— What to produce —
Reproduce each line from the first in the data through the line that contains "nickel-on-aluminum antisite (Ni_Al)" exactly; give nothing else.

— Records —
{"compound": "CrCu7", "space_group": "Fm-3m", "system": "neutral copper-on-chromium antisite (Cu_Cr), calculated in a cell of 32 atoms", "method": "r2SCAN", "mean outward displacement of first-shell atoms from the defect site [Å]": -0.030, "maximum change in position of a host atom [Å]": 0.030}
{"compound": "MgNi4Al8", "space_group": "C2/m", "system": "neutral nickel-on-aluminum antisite (Ni_Al) (14-fold site), calculated in a cell of 26 atoms", "method": "r2SCAN", "mean outward displacement of first-shell atoms from the defect site [Å]": -0.048, "maximum change in position of a host atom [Å]": 0.294}
{"compound": "PdAu14In", "space_group": "Amm2", "system": "neutral gold monovacancy (V_Au) (site 1 of 7), calculated in a cell of 32 atoms", "method": "r2SCAN", "mean outward displacement of first-shell atoms from the defect site [Å]": -0.054, "maximum change in position of a host atom [Å]": 0.077}
{"compound": "La2Se3", "space_group": "P21/m", "system": "neutral Se vacancy (6-fold site), 30-atom cell", "method": "r2SCAN", "mean outward displacement of first-shell atoms from the defect site [Å]": -0.514, "maximum change in position of a host atom [Å]": 3.025}
{"compound": "LaIrGe2Si", "space_group": "I4mm", "system": "neutral silicon-on-germanium antisite (Si_Ge), calculated in a cell of 25 atoms", "method": "r2SCAN", "mean outward displacement of first-shell atoms from the defect site [Å]": -0.052, "maximum change in position of a host atom [Å]": 0.065}
{"compound": "ScMnCo2C", "space_group": "P2/m", "system": "neutral cobalt monovacancy (V_Co), calculated in a cell of 30 atoms", "method": "PBEsol", "mean outward displacement of first-shell atoms from the defect site [Å]": -0.153, "maximum change in position of a host atom [Å]": 0.203}
{"compound": "Ga6AlAs7", "space_group": "C2", "system": "neutral Al-on-Ga antisite (site 2 of 3), 56-atom cell", "method": "r2SCAN", "mean outward displacement of first-shell atoms from the defect site [Å]": 0.000, "maximum change in position of a host atom [Å]": 0.003}
{"compound": "YbCoIn5", "space_group": "P4/mmm", "system": "neutral ytterbium monovacancy (V_Yb), calculated in a cell of 28 atoms", "method": "r2SCAN", "mean outward displacement of first-shell atoms from the defect site [Å]": -0.084, "maximum change in position of a host atom [Å]": 0.132}
{"compound": "In4Ga3P6As", "space_group": "Cm", "system": "neutral indium monovacancy (V_In) (site 2 of 4), calculated in a cell of 42 atoms", "method": "PBEsol", "mean outward displacement of first-shell atoms from the defect site [Å]": -0.474, "maximum change in position of a host atom [Å]": 0.586}
{"compound": "Mg3Ga2SnO8", "space_group": "Cm", "system": "neutral gallium monovacancy (V_Ga) (site 2 of 2), calculated in a cell of 28 atoms", "method": "HSE06", "mean outward displacement of first-shell atoms from the defect site [Å]": 0.136, "maximum change in position of a host atom [Å]": 0.412}
{"compound": "Y5Ga2Sn", "space_group": "Fmmm", "system": "neutral Y vacancy (3-fold site), 32-atom cell", "method": "r2SCAN", "mean outward displacement of first-shell atoms from the defect site [Å]": 0.043, "maximum change in position of a host atom [Å]": 0.382}
{"compound": "Ba3NbFe2O9", "space_group": "P-3m1", "system": "neutral iron monovacancy (V_Fe), calculated in a cell of 30 atoms", "method": "r2SCAN", "mean outward displacement of first-shell atoms from the defect site [Å]": 0.229, "maximum change in position of a host atom [Å]": 0.317}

— Reply —
{"compound": "CrCu7", "space_group": "Fm-3m", "system": "neutral copper-on-chromium antisite (Cu_Cr), calculated in a cell of 32 atoms", "method": "r2SCAN", "mean outward displacement of first-shell atoms from the defect site [Å]": -0.030, "maximum change in position of a host atom [Å]": 0.030}
{"compound": "MgNi4Al8", "space_group": "C2/m", "system": "neutral nickel-on-aluminum antisite (Ni_Al) (14-fold site), calculated in a cell of 26 atoms", "method": "r2SCAN", "mean outward displacement of first-shell atoms from the defect site [Å]": -0.048, "maximum change in position of a host atom [Å]": 0.294}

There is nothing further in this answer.